→ **Description of the task**
Repeat every record below exactly as it appears.

→ **Exercise input**
amorphous Al-Sr-Zr-O (cation ratio Al:Sr:Zr = 81:14:5) | ML-r²SCAN with HSE06's shift (remark: a learned potential made the glass; this method failed a lab check) | refractive index at 633 nm 1.696
amorphous Si$_{22.2}$Al$_{12.2}$Y$_{3.8}$O$_{48.1}$N$_{13.6}$ | ML-r²SCAN with HSE06's shift (remark: a learned potential made the glass; this method failed a lab check) | refractive index at 633 nm 1.715
amorphous Ti-La-Ge-O (cation ratio Ti:La:Ge = 56:24:20) | ML-r²SCAN with HSE06's shift (remark: a learned potential made the glass; this method failed a lab check) | refractive index at 633 nm 2.148
amorphous Ga-Ge-W-O (cation ratio Ga:Ge:W = 54:33:13) | ML-r²SCAN with HSE06's shift (remark: a learned potential made the glass; this method failed a lab check) | refractive index at 633 nm 1.811
amorphous Zn-Ga-Si-Al-O (cation ratio Zn:Ga:Si:Al = 61:18:14:7) | ML-r²SCAN with HSE06's shift (remark: a learned potential made the glass; this method failed a lab check) | refractive index at 633 nm 1.847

→ **Your response**
amorphous Al-Sr-Zr-O (cation ratio Al:Sr:Zr = 81:14:5) | ML-r²SCAN with HSE06's shift (remark: a learned potential made the glass; this method failed a lab check) | refractive index at 633 nm 1.696
amorphous Si$_{22.2}$Al$_{12.2}$Y$_{3.8}$O$_{48.1}$N$_{13.6}$ | ML-r²SCAN with HSE06's shift (remark: a learned potential made the glass; this method failed a lab check) | refractive index at 633 nm 1.715
amorphous Ti-La-Ge-O (cation ratio Ti:La:Ge = 56:24:20) | ML-r²SCAN with HSE06's shift (remark: a learned potential made the glass; this method failed a lab check) | refractive index at 633 nm 2.148
amorphous Ga-Ge-W-O (cation ratio Ga:Ge:W = 54:33:13) | ML-r²SCAN with HSE06's shift (remark: a learned potential made the glass; this method failed a lab check) | refractive index at 633 nm 1.811
amorphous Zn-Ga-Si-Al-O (cation ratio Zn:Ga:Si:Al = 61:18:14:7) | ML-r²SCAN with HSE06's shift (remark: a learned potential made the glass; this method failed a lab check) | refractive index at 633 nm 1.847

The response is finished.